Give back exactly the lines from the one that includes "Si 8.675 1.67 7.967" to the last line below, both included, and no further lines.
*** Opening Task material ***
Relaxed structures from a DFT study of Si on an outer site of N in free-standing monolayer WSi2N4

They can include metastable forms and reference structures, such as a clean host or a free molecule. Learned potentials proposed many of the starting structures, and made any amorphous part.

A slab (N143Si73W36, charge -1), relaxed in r2SCAN+rVV10:
252
Lattice="17.354 0 0 -8.677 15.029 0 0 0 23" pbc="T T F"
N 1.446 0.835 7.518
N 4.331 0.837 7.5
N 7.225 0.836 7.478
N 10.123 0.834 7.468
N 13.021 0.836 7.478
N 15.915 0.837 7.5
N 0.003 3.333 7.5
N 2.89 3.333 7.5
N 5.781 3.338 7.477
N 8.675 3.339 7.462
N 11.571 3.339 7.462
N 14.466 3.338 7.477
N -1.444 5.84 7.478
N 1.446 5.837 7.487
N 4.336 5.84 7.477
N 7.229 5.844 7.462
N 10.123 5.845 7.458
N 13.017 5.845 7.462
N 0 8.347 7.476
N 2.892 8.347 7.476
N -2.891 8.35 7.468
N 5.783 8.35 7.468
N 8.676 8.352 7.462
N 11.57 8.352 7.462
N -4.342 10.859 7.478
N -1.449 10.857 7.476
N 1.446 10.855 7.476
N 4.341 10.857 7.476
N 7.234 10.859 7.478
N 10.123 10.859 7.477
N -5.79 13.365 7.501
N -2.899 13.364 7.487
N -0.003 13.361 7.476
N 2.895 13.361 7.476
N 5.791 13.364 7.487
N 8.682 13.365 7.501
Si 0.002 1.669 8.019
Si 2.89 1.669 8.019
Si 5.78 1.67 7.987
Si 8.675 1.67 7.967
Si 11.571 1.67 7.967
Si 14.466 1.67 7.987
Si -1.444 4.171 7.987
Si 1.446 4.169 8.002
Si 4.336 4.171 7.987
Si 7.229 4.174 7.965
Si 10.123 4.174 7.959
Si 13.017 4.174 7.965
Si -2.891 6.679 7.967
Si 0.001 6.676 7.98
Si 2.891 6.676 7.98
Si 5.783 6.679 7.967
Si 8.676 6.68 7.959
Si 11.57 6.68 7.959
Si -4.339 9.186 7.967
Si -1.446 9.185 7.973
Si 1.446 9.183 7.976
Si 4.338 9.185 7.973
Si 7.231 9.186 7.967
Si 10.123 9.187 7.965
*** Closing Task material ***
# [Answer box]
Si 8.675 1.67 7.967
Si 11.571 1.67 7.967
Si 14.466 1.67 7.987
Si -1.444 4.171 7.987
Si 1.446 4.169 8.002
Si 4.336 4.171 7.987
Si 7.229 4.174 7.965
Si 10.123 4.174 7.959
Si 13.017 4.174 7.965
Si -2.891 6.679 7.967
Si 0.001 6.676 7.98
Si 2.891 6.676 7.98
Si 5.783 6.679 7.967
Si 8.676 6.68 7.959
Si 11.57 6.68 7.959
Si -4.339 9.186 7.967
Si -1.446 9.185 7.973
Si 1.446 9.183 7.976
Si 4.338 9.185 7.973
Si 7.231 9.186 7.967
Si 10.123 9.187 7.965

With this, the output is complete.